_What is expected_:
Once you find the line containing "separation 1.66 J/m2" in the data below, copy it and each following line exactly, up to and including the line containing "γ 0.94 J/m2", and nothing else.

Provided entries below:

Values estimated by a neural network for possibly hypothetical materials (not simulated directly)

1. CaY on amorphous Al2O3: ML-r2SCAN (remark: a learned potential made the glass; this method failed a lab check) effective work function 3.28 eV
2. Al3Ru on amorphous HfO2: ML-r2SCAN (remark: a learned potential made the glass; this method failed a lab check) effective work function 3.47 eV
Ag5GaTe2 (space group I4/mmm) was studied in ML-r²SCAN+rVV10, where its ε″(633 nm) equals 17.5.
ZrMn2 (space group Fd-3m) was studied in ML-r2SCAN meta-GGA, where its ε″(633 nm) equals 24.0.
Within ML-r2SCAN meta-GGA, Y5Pd2Ga (space group I4/mcm) is found to have an ε″(633 nm) of 15.1.
Within ML-r2SCAN meta-GGA, TaTi2Zn3 (space group P-3m1) is found to have an ε″(633 nm) of 22.5.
A fitted model's guesses (not first-principles results).

When amorphous Hf88La7Co5 oxide is calculated with ML-DFT-r2SCAN (remark: a learned potential made the glass), the total dielectric constant (electronic + ionic) is 19.6.

We ran ML-HSE06 with spin–orbit coupling on the AlP–AlxGa1−xAs (x = 0.9375) heterointerface, (001) orientation, at the in-plane lattice constant of AlAs0.25P0.75 (remark: this method failed a lab check) and found that its valence band offset Ev(AlP) − Ev(Al0.9375Ga0.0625As) is -0.66 eV.

When orthorhombic Tl3Cr3Sn3Se11 (space group Fddd) is calculated with ML-r2SCAN+rVV10, the predicted energy band gap is 0.00 eV.

We ran ML-r2SCAN+rVV10 on monoclinic ZnGe3Si4As2 (space group C2) and found that its bulk elastic modulus is 83 GPa.

We ran an ML model of a dielectric-dependent hybrid with spin–orbit coupling on BaZr0.5Ti0.5O3/BaTi0.25Ge0.75O3 on PrLuO3(001) (remark: this method failed a lab check) and found that its valence band offset Ev(BaZr0.5Ti0.5O3) − Ev(BaTi0.25Ge0.75O3) is -0.28 eV.

We ran ML-DFT-r2SCAN on MgMn6V2Sn6Mo13 (space group Cm) and found that its bulk resistivity at room temperature is 107 μΩ-cm.

When rhombohedral SiPdSe3 (space group R-3) is calculated with ML-DFT-HSE06, the clamped-ion dielectric permittivity ε(∞) is 8.5.

We ran ML-DFT-r2SCAN on cubic Pt6NiAs (space group Pm-3) and found that its intraband plasma frequency is 3.06 eV.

# Surrogate-model predictions

monolayer Sb2Te3 on NiAl(110) / ML-r2SCAN+rVV10 with HSE06 band edges (remark: this method failed a lab check) / electron injection barrier: -0.26 eV
NiSi<sub>2</sub>(110)/single-layer InSe contact / ML-r2SCAN+rVV10 with HSE06 band edges (remark: this method failed a lab check) / electron injection barrier: 0.52 eV
Tl(10-10)/single-layer GaTe contact / ML-r2SCAN+rVV10 with HSE06 band edges (remark: this method failed a lab check) / electron injection barrier: 0.39 eV
Ag(110)/single-layer ZrSe<sub>3</sub> contact / ML-r2SCAN+rVV10 with HSE06 band edges (remark: this method failed a lab check) / electron injection barrier: 0.32 eV
NbC(100)/single-layer PtS<sub>2</sub> contact / ML-r2SCAN+rVV10 with HSE06 band edges (remark: this method failed a lab check) / electron injection barrier: 0.70 eV
CuZn(110)/single-layer WSe<sub>2</sub> contact / ML-r2SCAN+rVV10 with HSE06 band edges (remark: this method failed a lab check) / electron injection barrier: 0.66 eV
Fe(100)/single-layer MoSi<sub>2</sub>N<sub>4</sub> contact / ML-r2SCAN+rVV10 with HSE06 band edges (remark: this method failed a lab check) / electron injection barrier: -0.09 eV
monolayer HfSe2 on TiTe2 / ML-r2SCAN+rVV10 with HSE06 band edges (remark: this method failed a lab check) / electron injection barrier: 0.31 eV
monolayer PdS2 on TaN(110) / ML-r2SCAN+rVV10 with HSE06 band edges (remark: this method failed a lab check) / electron injection barrier: 1.17 eV
Td-WTe<sub>2</sub>/single-layer HfSe<sub>2</sub> contact / ML-r2SCAN+rVV10 with HSE06 band edges (remark: this method failed a lab check) / electron injection barrier: 0.22 eV
Bi(0001)/single-layer α-In<sub>2</sub>Se<sub>3</sub> (octahedral In down) contact / ML-r2SCAN+rVV10 with HSE06 band edges (remark: this method failed a lab check) / electron injection barrier: -0.43 eV
HfSiS/single-layer Bi<sub>2</sub>Te<sub>3</sub> contact / ML-r2SCAN+rVV10 with HSE06 band edges (remark: this method failed a lab check) / electron injection barrier: -0.31 eV
TiN(110)/single-layer Bi<sub>2</sub>Te<sub>3</sub> contact / ML-r2SCAN+rVV10 with HSE06 band edges (remark: this method failed a lab check) / electron injection barrier: -0.88 eV
NbC(100)/single-layer h-BN contact / ML-r2SCAN+rVV10 with HSE06 band edges (remark: this method failed a lab check) / electron injection barrier: 2.13 eV
monolayer h-BN on In(101) / ML-r2SCAN+rVV10 with HSE06 band edges (remark: this method failed a lab check) / electron injection barrier: 2.52 eV
monolayer SnSe on Zn(10-10) / ML-r2SCAN+rVV10 with HSE06 band edges (remark: this method failed a lab check) / electron injection barrier: 0.74 eV
monolayer h-BN on Mg(10-10) / ML-r2SCAN+rVV10 with HSE06 band edges (remark: this method failed a lab check) / electron injection barrier: 2.19 eV
NiTe<sub>2</sub>/single-layer HfS<sub>2</sub> contact / ML-r2SCAN+rVV10 with HSE06 band edges (remark: this method failed a lab check) / electron injection barrier: 0.28 eV
monolayer BiOBr on Cu(110) / ML-r2SCAN+rVV10 with HSE06 band edges (remark: this method failed a lab check) / electron injection barrier: -0.58 eV
Sn(100)/single-layer PtS<sub>2</sub> contact / ML-r2SCAN+rVV10 with HSE06 band edges (remark: this method failed a lab check) / electron injection barrier: 0.75 eV
Mg(10-10)/single-layer Bi<sub>2</sub>Se<sub>3</sub> contact / ML-r2SCAN+rVV10 with HSE06 band edges (remark: this method failed a lab check) / electron injection barrier: -0.87 eV
Pd(111)/single-layer GaS contact / ML-r2SCAN+rVV10 with HSE06 band edges (remark: this method failed a lab check) / electron injection barrier: 1.16 eV
Al(100)/single-layer MoSSe (Se side down) contact / ML-r2SCAN+rVV10 with HSE06 band edges (remark: this method failed a lab check) / electron injection barrier: 0.85 eV
TiN(100)/single-layer BiOCl contact / ML-r2SCAN+rVV10 with HSE06 band edges (remark: this method failed a lab check) / electron injection barrier: -0.63 eV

{"formula": "Bi5Sb3S", "sg": "P4122", "xc": "ML-r2SCAN", "density of electronic states at εF [per eV per atom]": 0.133}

R-3m KLaTe2(10-14) on Fm-3m Li2Se(110) was studied in ML-r²SCAN+rVV10 with HSE06 band edges, where its valence offset (film less substrate) equals 0.82 eV.
Within ML-r²SCAN+rVV10 with HSE06 band edges, the CdBr2(0001) (P63mc) [4H polytype]/TiPtSn(100) (F-43m) heterointerface is found to have a valence offset (film less substrate) of -3.31 eV.
the Ag2ZnSnS4(103) (I-42m)/Sr3BiN(110) (Pm-3m) heterointerface was studied in ML-r²SCAN+rVV10 with HSE06 band edges, where its valence offset (film less substrate) equals -1.08 eV.
Within ML-r²SCAN+rVV10 with HSE06 band edges, the SnSe2(0001) (P-3m1)/BaAl2O4(0001) (P6322) heterointerface is found to have a valence offset (film less substrate) of 0.40 eV.
Within ML-r²SCAN+rVV10 with HSE06 band edges, the Ac2O3(0001) (P-3m1)/SiC2N4(111) (Pn-3m) heterointerface is found to have a valence offset (film less substrate) of 0.34 eV.
Within ML-r²SCAN+rVV10 with HSE06 band edges, I-42d CuGaTe2(110) on P-4m2 Ga2AsP(100) [zincblende (110)], fit 3 is found to have a valence offset (film less substrate) of 0.29 eV.
Within ML-r²SCAN+rVV10 with HSE06 band edges, the ZnWO4(010) (P2/c)/CsPbBr3(010) (Pnma) heterointerface is found to have a valence offset (film less substrate) of -2.54 eV.
Within ML-r²SCAN+rVV10 with HSE06 band edges, the RbHoS2(10-14) (R-3m)/AlF3(0001) (R-3c) heterointerface (remark: 4f levels left out) is found to have a valence offset (film less substrate) of 6.20 eV.
Within ML-r²SCAN+rVV10 with HSE06 band edges, the BaSiF6(11-20) (R-3m)/TeO2(100) (P41212) heterointerface, lattice match 2 is found to have a valence offset (film less substrate) of -3.41 eV.
the RbH(110) (Fm-3m)/SnO2(100) (P42/mnm) heterointerface was studied in ML-r²SCAN+rVV10 with HSE06 band edges, where its valence offset (film less substrate) equals 2.21 eV.
the CuGaO2(01-12) (R-3m)/SiC(100) (F-43m) heterointerface was studied in ML-r²SCAN+rVV10 with HSE06 band edges, where its valence offset (film less substrate) equals -0.15 eV.
the SrS2(001) (I4/mcm)/BaAu2P4(001) (Fddd) heterointerface was studied in ML-r²SCAN+rVV10 with HSE06 band edges, where its valence offset (film less substrate) equals -0.23 eV.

ML-r²SCAN gives Au3Bi2Sb2 (P21/c) a plasma frequency along the direction where it is highest of 5.13 eV.
ML-r²SCAN+U and HSE06 gives MgY₂O₄ (Fd-3m, cubic) a ν of the strongest IR band of 286 cm-1.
At the ML-r2SCAN with HSE06's shift level, a-Ge0.53Si0.47O0.8N0.8 (remark: a learned potential made the glass; this method failed a lab check) shows a predicted Eg (Tauc) of 3.89 eV.
According to an ML model of a dielectric-dependent hybrid + SOC, Sr0.5Pb0.5ZrO3/SrZrO3 on LaScO3(001) (remark: this method failed a lab check) has an Ev(Sr0.5Pb0.5ZrO3) - Ev(SrZrO3) of 1.35 eV.
According to ML-r2SCAN with hybrid band edges, amorphous La0.5Sm0.5O1.09N0.27 on SiGe (remark: a learned potential made the glass; this method failed a lab check; 4f levels left out) has an Ec(La0.5Sm0.5O1.09N0.27) - Ec(SiGe) of 1.33 eV.
According to ML-r2SCAN+rVV10, Zr4Al2Te (C2/m, no. 12) has a bulk elastic modulus of 106 GPa.
According to ML-r2SCAN+rVV10, a neutral Te vacancy in K7Na8FeTe7Se2 (P1) (Te-rich) has a defect formation enthalpy ΔHf of 3.29 eV.
According to ML-HSE06 hybrid DFT, a Ge(i) center in Be2GeSe4 (Pnma, no. 62) (remark: further charges may be stable) has a (0/−) charge transition level above the VBM of 1.86 eV.
According to ML-r2SCAN meta-GGA, YPt9Sn2 (P4/mmm) has a predicted band-gap energy of 0.00 eV.
At the ML-r2SCAN+rVV10 level, Sr3WN4 (P63mc) shows an E_form of -1.16 eV per atom.
According to ML-r2SCAN meta-GGA, Ba3FeB9O18 (P63/m, no. 176) has a predicted band-gap energy of 2.02 eV.
According to ML-r2SCAN+rVV10 with HSE06 band edges, Pm-3m MgAu(111) on P42/mnm SnO2(110) (remark: this method failed a lab check) has a Schottky barrier to the conduction band of -0.38 eV.
According to ML-r2SCAN+rVV10 with HSE06 band edges, Pm-3n V3Sb(111) on Fd-3m MgIn2S4(100) (remark: this method failed a lab check) has a Schottky barrier to the conduction band of 0.39 eV.
According to ML-r2SCAN meta-GGA, a (110)-oriented surface of BeGeSb2 (I-42d, no. 122) has an ionization potential (IP) of 4.84 eV.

# Learned estimates of DFT results (not simulated directly)

Calculations on monolayer SnO on Zn(0001) with ML-r2SCAN+rVV10 with HSE06 band edges (remark: this method failed a lab check) yield an electron injection barrier of 1.6 eV.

* C2/m As2Te3(100) on Fd-3m C(111): ML-r2SCAN+rVV10 with HSE06 band edges VBO (film − the substrate) 1.16 eV
* Sn0.09375Si0.90625/GaP0.3125As0.6875 heterostructure, (110) orientation, at the in-plane lattice constant of AlAs: ML-HSE06 + SOC (remark: this method failed a lab check) VBO (first layer − the second layer) 0.17 eV
* amorphous SiO2/HfO2 with a mixed-oxide dipole layer (50% Cs, 50% Te): ML-DFT-r2SCAN (remark: a learned potential made the glass; this method failed a lab check; the HfO2 is largely crystalline) shift in threshold voltage -1.497 V
* K3Tl4Cu8S9 [I4_1/a, No. 88]: ML-DFT-r2SCAN modulus of rigidity (G) 15.8 GPa
* Mg7Nb2Te3N7 [Immm, No. 71]: ML-r2SCAN+rVV10 heat of formation -0.94 eV atom⁻¹
* La3OsB7 [Cmcm, No. 63], (170) face: ML-DFT-r2SCAN electron work function 2.83 eV
* Ce2Co15Ni2 [R-3m, No. 166]: ML-DFT-r2SCAN heat of formation -0.04 eV atom⁻¹
* PdGa/BeTe(110) Schottky contact: ML-DFT-r2SCAN interfacial energy per unit area (γ_int) 1.07 J m⁻²
* CsAuHfTe3 [P2_1/m, No. 11]: ML-r2SCAN+rVV10 heat of formation -0.92 eV atom⁻¹
* Sr2MgGe2O7 melilite, (110) face, from the bulk band edges: ML-DFT-r2SCAN ionization potential 6.38 eV
* Mg2TiO4 [Fd-3m, No. 227], (110) face, from the bulk band edges: ML-DFT-HSE06 ionization potential 8.13 eV
* silver containing dissolved zinc at 750 kelvin: ML-DFT-r2SCAN Gibbs free energy of grain boundary segregation -0.14 eV
* La2LuAs2Se [P-3m1]: ML-DFT-r2SCAN heat of formation -1.96 eV atom⁻¹
* In0.3125Ga0.6875As0.375Sb0.625/Ga0.0625Al0.9375Sb heterostructure, (110) orientation, at the in-plane lattice constant of GaSb: ML-HSE06 + SOC (remark: this method failed a lab check) VBO (first layer − the second layer) 0.23 eV
* ML MoTe2 in contact with ZrSiTe: ML-r2SCAN+rVV10 energy per unit area to separate the interface into unrelaxed slabs 0.29 J m⁻²
* ordered MgSn0.5Ge0.5P2 [I-4, No. 82], vanadium substituting for Sn: ML-DFT-HSE06 (remark: further charges may be stable) (+/0) thermodynamic transition level above the valence band edge 0.02 eV
* La2OSeCl2 [R-3m, No. 166], at 300 kelvin: ML-DFT-r2SCAN lattice thermal conductivity without isotope scattering 2.70 W/m-K
* a-Al2O3 covered by crystalline NbW, interfacial oxygen 7 nm⁻²: ML-DFT-r2SCAN (remark: a learned potential made the glass; this method failed a lab check) effective gate work function φ_m,eff 4.68 eV
* tetragonal CsReO4 [I4_1/a, No. 88]: ML-DFT-HSE06 ion-clamped dielectric constant 2.48
* ML HfS2 in contact with Zr(0001): ML-r2SCAN+rVV10 energy per unit area to separate the interface into unrelaxed slabs 2.89 J m⁻²
* Ge0.40625Si0.59375/Ge0.96875Si0.03125 heterostructure, (001) orientation, at the in-plane lattice constant of Si0.25Ge0.75: ML-HSE06 + SOC (remark: this method failed a lab check) VBO (first layer − the second layer) -0.43 eV
* DyTc2Fe10 [Immm, No. 71]: ML-DFT-r2SCAN (remark: 4f levels left out) predicted band gap 0.00 eV
* Sr2CuHgO4 [P4/mmm]: ML-r2SCAN and HSE06 ion-clamped dielectric constant 4.38
* LiBaBSe3 [Cmcm, No. 63]: ML-DFT-r2SCAN high-frequency dielectric constant ε_∞ (r2SCAN) 5.00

* Se74Sn10Te16 glass: ML-r2SCAN+rVV10 (remark: a learned potential made the glass) Young's modulus of elasticity 14.8 GPa
* amorphous Si58Sc42 oxynitride with 39% N: an ML model of a learned potential mass per unit volume 3.17 g/cm^3
* cesium lithium platinum chloride (CsLiPtCl6) [#149]: ML-HSE06 predicted band-gap energy 3.58 eV
* Pd2Pt5P2 [P-1]: ML-r2SCAN modulus of rigidity (G) 46.5 GPa
* ErNaO8S2 [#11]: ML-r2SCAN valence-band hole effective mass 5.8 m_e
* tungsten nickel boride (W4NiB5) [#63]: ML-LDA modulus of rigidity (G) 215 GPa
* GaN(000-1) contacted by Ag: ML-r2SCAN interfacial energy σ 1.67 J/m2
* amorphous Ge0.9Al0.1O1.95 on 3C-SiC: ML-r2SCAN with hybrid band edges (remark: a learned potential made the glass; this method failed a lab check) CBO (Ge0.9Al0.1O1.95 relative to 3C-SiC) 0.86 eV
* amorphous Al85Ti15 oxide: ML-r2SCAN+rVV10 (remark: a learned potential made the glass) Young's modulus of elasticity 158 GPa
* lanthanum copper magnesium sulfide (LaCuMgS3) [#63], Ni at the Cu position: ML-r2SCAN+rVV10 with HSE06 band edges (remark: further charges may be stable) acceptor level (0/−) above E_v 1.72 eV
* YZn(111) (Pm-3m)/TaIrTe4(001) (Pmn21) junction: ML-r2SCAN+rVV10 (remark: this method failed a lab check) interfacial work of separation 1.66 J/m2
* Y-Zn-Sn compound Y2Zn3Sn [#69], Zn and Sn on each other's sites, charge: 0: ML-r2SCAN close anti-site pair energy 0.51 eV
* strontium yttrium lithium telluride (SrYLiTe3) [#62]: ML-r2SCAN+rVV10 valence-band hole effective mass 0.63 m_e
* InLa6S8ScZr6 (010) [#25]: ML-PBEsol surface energy γ 0.94 J/m2
* GaAs0.1875Sb0.8125/Al0.75Ga0.25As heterojunction, strained to GaAs (110): ML-HSE06 + spin-orbit coupling (remark: this method failed a lab check) valence-band edge of GaAs0.1875Sb0.8125 above that of Al0.75Ga0.25As 1.46 eV
* Sc2GeO5 [Pnnm], interstitial Ge: ML-r2SCAN with HSE06 band edges (remark: further charges may be stable) donor level (+/0) above E_v 3.93 eV
* Zn-Pt compound ZnPt3 [#221], (110) surface: ML-r2SCAN work function 4.97 eV
* F6H5O2Sb [#15]: ML-r2SCAN+rVV10 predicted band-gap energy 5.69 eV
* InSe [R3m], As on Se's site: ML-r2SCAN+rVV10 with HSE06 band edges (remark: further charges may be stable) acceptor level (0/−) above E_v 0.07 eV
* VCrMn4Co6B6 [Pm], (010) surface: ML-r2SCAN work function 4.36 eV
* β-Ga2O3(100) contacted by ScGa2: ML-r2SCAN interfacial energy σ -1.46 J/m2
* indium aluminum oxide (In4Al2O9) [#14], antisite In on the Al sublattice: ML-HSE06 (remark: further charges may be stable) acceptor level (0/−) above E_v 4.06 eV
* glassy Ir6Pd35Ta59: ML-r2SCAN (remark: a learned potential made the glass) per-atom formation energy -0.11 eV per atom
* In-Mn-Zn compound InMnZn4 [#51], (001) surface: ML-r2SCAN surface energy γ 0.84 J/m2
* Cu2GaAlSe4 [I-42m], Si on Al's site, in the growth that favours it most: ML-r2SCAN with HSE06 band edges (remark: further charges may be stable) defect formation energy at mid-gap 0.62 eV
* SeTa4Te (100) [#99]: ML-r2SCAN surface energy γ 0.85 J/m2
* Ta0.59Zr0.24Ti0.17O2.295 glass: ML-r2SCAN+rVV10 (remark: a learned potential made the glass) per-atom formation energy -3.21 eV per atom
* barium cobalt fluoride (BaCoF5) [#71]: ML-r2SCAN+U valence-band hole effective mass 6.6 m_e
* amorphous Si87Mg13 oxide: ML-r2SCAN (remark: a learned potential made the glass) ΔE_form -2.91 eV per atom
* In0.75Al0.25As0.3125P0.125Sb0.5625/In0.3125Al0.6875Sb heterojunction, strained to GaSb (001): ML-HSE06 + spin-orbit coupling (remark: this method failed a lab check) conduction-band edge of In0.3125Al0.6875Sb above that of In0.75Al0.25As0.3125P0.125Sb0.5625 0.73 eV
* yttrium copper oxide (Y8Cu7O19) [#15], neutral O vacancy defect, oxygen-rich environment: ML-r2SCAN E_form 2.30 eV
* BCF4NO3 [#2]: ML-r2SCAN+rVV10 K_0 14.9 GPa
Values estimated by a neural network for possibly hypothetical materials (not calculations):

Calculations on Ba2CaTeO6 (Fm-3m) with ML-DFT-r2SCAN yield a hole mass of 2.51 m₀.

With ML-DFT-r2SCAN, we obtain for tetragonal Al₄Sc₄YLa₇O₂₄ (I-4m2) a hole mass of 2.18 m₀.

Calculations on Cs2Li2TiSe4 (P42/mcm) with ML-r²SCAN+rVV10 yield a hole mass of 1.24 m₀.

With ML-DFT-r2SCAN, we obtain for rhombohedral MgCuTiP₃O₁₂ (R3c) a hole mass of 2.29 m₀.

ML-DFT (r2SCAN) gives ScRh2Sn intermetallic [Fm-3m] a shear modulus of 51 GPa. ML-DFT (r2SCAN) gives VOI2Br [C2/m] a shear modulus of 7.3 GPa.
Learned estimates of DFT results for materials that may not exist (not first-principles results).

Compound  Method  Interface energy [J/m²]
6H-SiC(0001) with a ScNi₂ overlayer  ML-r2SCAN  1.11
aluminum antimonide (001) with a pentaniobium trisilicide overlayer  ML-r2SCAN  1.33
AlGaAs₂(001) with a manganese monoboride overlayer  ML-r2SCAN  2.73
InGaAs₂(110) with a trinickel silicide overlayer  ML-r2SCAN  1.21
Fe3Si on AlGaAs2(001)  ML-r2SCAN  2.14
gallium nitride (0001) with a Zr₂Ga overlayer  ML-r2SCAN  -1.28
AlGaAs₂(110) with a Pt₂Te₃ overlayer  ML-r2SCAN  0.59
ZrIr3 on AlGaN2(000-1)  ML-r2SCAN  1.64
zinc telluride (110) with a Pd₅In₃ overlayer  ML-r2SCAN  0.82
zinc sulfide (001) with an YIn overlayer  ML-r2SCAN  -1.64
zinc selenide (001) with an IrSn₂ overlayer  ML-r2SCAN  0.96
In₂AsP(110) with a V₃Sn overlayer  ML-r2SCAN  0.47
zinc oxide (0001) with a titanium monosilicide overlayer  ML-r2SCAN  -1.74
indium phosphide (001) with a ZrGa overlayer  ML-r2SCAN  -0.47
InGaP₂(110) with a CoPt₃ overlayer  ML-r2SCAN  -0.21
Ir on CdSe(10-10)  ML-r2SCAN  1.68
AlGaN₂(0001) with an ErAu₂ overlayer  ML-r2SCAN  1.10
AlGaN₂(0001) with a ZrBi overlayer  ML-r2SCAN  0.61
zinc selenide (110) with an Au₂Pb overlayer  ML-r2SCAN  0.48
Au on ZnTe(110)  ML-r2SCAN  0.72
LaTe on diamond(001)  ML-r2SCAN  4.16
AlGaSb₂(001) with a hafnium nitride overlayer  ML-r2SCAN  1.05
Rh2Ge on CdS(10-10)  ML-r2SCAN  1.03
InGaP₂(001) with a Zr₅Pb₃ overlayer  ML-r2SCAN  -0.80
O-terminated diamond(110) with a tantalum digermanide overlayer  ML-r2SCAN  -0.95
InGaAs₂(001) with an yttrium monosulfide overlayer  ML-r2SCAN  0.12
cadmium selenide (101̄0) with a TiGa₃ overlayer  ML-r2SCAN  0.82
zinc sulfide (001) with a HfRh overlayer  ML-r2SCAN  0.02
RuO2 on AlSb(110)  ML-r2SCAN  -4.84
β-Ga₂O₃(100) with an YSn₃ overlayer  ML-r2SCAN  -2.14
aluminum nitride (0001̄) with a pentatantalum trisilicide overlayer  ML-r2SCAN  2.82
aluminum phosphide (110) with a VIr overlayer  ML-r2SCAN  1.07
At the ML-r2SCAN level, La2Zn5Al (No. 63) shows an absorption cross section per unit volume of a small sphere in water from 400 to 700 nm of 17 μm²/μm³. According to ML-r2SCAN, Sr6NbCo8Ge (Pbam) has an absorption cross section per unit volume of a small sphere in water from 400 to 700 nm of 18 μm²/μm³. At the ML-r2SCAN level, Ca4Mg2O (No. 139) shows an absorption cross section per unit volume of a small sphere in water from 400 to 700 nm of 44 μm²/μm³. According to ML-r2SCAN, LaPd3B (No. 99) has an absorption cross section per unit volume of a small sphere in water from 400 to 700 nm of 15 μm²/μm³. At the ML-r2SCAN level, Nb3Ag2Zn9 (No. 71) shows an absorption cross section per unit volume of a small sphere in water from 400 to 700 nm of 16 μm²/μm³. At the ML-r2SCAN level, MnGa4FeCu12 (No. 129) shows an absorption cross section per unit volume of a small sphere in water from 400 to 700 nm of 20 μm²/μm³. At the ML-r2SCAN level, U3Si7Os6Pt2 (No. 63) shows an absorption cross section per unit volume of a small sphere in water from 400 to 700 nm of 12 μm²/μm³. According to ML-r2SCAN, WRu2Zn (No. 225) has an absorption cross section per unit volume of a small sphere in water from 400 to 700 nm of 5.5 μm²/μm³. According to ML-r2SCAN, NbVGa (No. 74) has an absorption cross section per unit volume of a small sphere in water from 400 to 700 nm of 12 μm²/μm³. According to ML-r2SCAN, CaMg3Ga4 (No. 140) has an absorption cross section per unit volume of a small sphere in water from 400 to 700 nm of 12 μm²/μm³. According to ML-r2SCAN, Ta2Co2Ga (No. 127) has an absorption cross section per unit volume of a small sphere in water from 400 to 700 nm of 8.9 μm²/μm³. According to ML-r2SCAN, TiPdAuIn (No. 216) has an absorption cross section per unit volume of a small sphere in water from 400 to 700 nm of 12 μm²/μm³.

End of Provided entries.

_Response to the exercise_:
* YZn(111) (Pm-3m)/TaIrTe4(001) (Pmn21) junction: ML-r2SCAN+rVV10 (remark: this method failed a lab check) interfacial work of separation 1.66 J/m2
* Y-Zn-Sn compound Y2Zn3Sn [#69], Zn and Sn on each other's sites, charge: 0: ML-r2SCAN close anti-site pair energy 0.51 eV
* strontium yttrium lithium telluride (SrYLiTe3) [#62]: ML-r2SCAN+rVV10 valence-band hole effective mass 0.63 m_e
* InLa6S8ScZr6 (010) [#25]: ML-PBEsol surface energy γ 0.94 J/m2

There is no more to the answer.